THE TASK –
Go through the following data and transcribe exactly the stretch of lines from the one holding "mean distance to the closest neighbouring atom: 2.650" to the one holding "mean distance to the closest neighbouring atom: 1.987", both included.

[Opening RECORDS SUPPLIED section]

Calculated properties

| Compound | Space group | Method | Remark | Energy of mixing from CoAg2Cu2 and CoIn2Cu2 in the I4/mmm structure [meV/atom] |
|---|---|---|---|---|
| Co2InAg3Cu4 | Amm2 | DFT-PBEsol | doubtful: the cell and its end members may not have kept one structure | -35.89 |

First-principles data

## Ga2AsSb in P3m1, no. 156
DFT (PBEsol) results
remark: doubtful
mean distance to the closest neighbouring atom: 2.506 Å

## HfMoB2 in Amm2, no. 38, cell parameters taken from TaMoB2
DFT (r2SCAN) results
mean distance to the closest neighbouring atom: 2.094 Å
average distance from the Hf site to its 7 nearest neighbors: 2.412 Å

## Cd6Se4TeS in Cm, no. 8, cell parameters taken from Hg6Se4TeS
DFT (r2SCAN) results
mean distance to the closest neighbouring atom: 2.650 Å
average distance from the Cd site to its 4 nearest neighbors: 2.689 Å

## ZnHgO2 in C2/c, no. 15, (001) in-plane biaxial strain of -4.5%, no out-of-plane cell relaxation
DFT (r2SCAN) results
mean distance to the closest neighbouring atom: 1.987 Å
shortest Hg–neighbor distance in the first coordination shell: 1.971 Å
longest center-to-vertex distance in the Hg coordination polyhedron: 1.971 Å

First-principles data

Calculations on iodine-site fluorine (F$_{\mathrm{I}}$) in Ba$_{3}$S$_{4}$I$_{2}$ (C2/c) (equilibrated with the crystal's decomposition phases) with r2SCAN+rVV10 with HSE06 band edges (remark: further charges may be stable) yield a ΔH$_{f}$ (E$_{F}$ = E$_{VBM}$ + E$_{g}$/2) of 1.31 eV.
Calculations on arsenic-site oxygen (O$_{\mathrm{As}}$) in MgGa$_{2}$SnAs$_{4}$ (I$\bar{4}$2m) (in the growth limit that most favours this defect) with r2SCAN+rVV10 with HSE06 band edges yield a ΔH$_{f}$ (E$_{F}$ = E$_{VBM}$ + E$_{g}$/2) of 3.10 eV.
With r2SCAN with HSE06 band edges, we obtain for yttrium-site hafnium (Hf$_{\mathrm{Y}}$) in Y$_{2}$(CN$_{2}$)$_{3}$ (R$\bar{3}$c) (equilibrated with the crystal's decomposition phases) a ΔH$_{f}$ (E$_{F}$ = E$_{VBM}$ + E$_{g}$/2) of 1.22 eV.
With r2SCAN with HSE06 band edges, we obtain for a lanthanum monovacancy (V$_{\mathrm{La}}$) in La$_{3}$CuO$_{2}$S$_{3}$ (Pnma) (Wyckoff position 4c at (0.37, 0.25, 0.1), growth conditions giving the defect its lowest formation energy) (remark: further charges may be stable) a ΔH$_{f}$ (E$_{F}$ = E$_{VBM}$ + E$_{g}$/2) of 0.34 eV.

[Closing RECORDS SUPPLIED section]

OUTPUT BELOW –
mean distance to the closest neighbouring atom: 2.650 Å
average distance from the Cd site to its 4 nearest neighbors: 2.689 Å

## ZnHgO2 in C2/c, no. 15, (001) in-plane biaxial strain of -4.5%, no out-of-plane cell relaxation
DFT (r2SCAN) results
mean distance to the closest neighbouring atom: 1.987 Å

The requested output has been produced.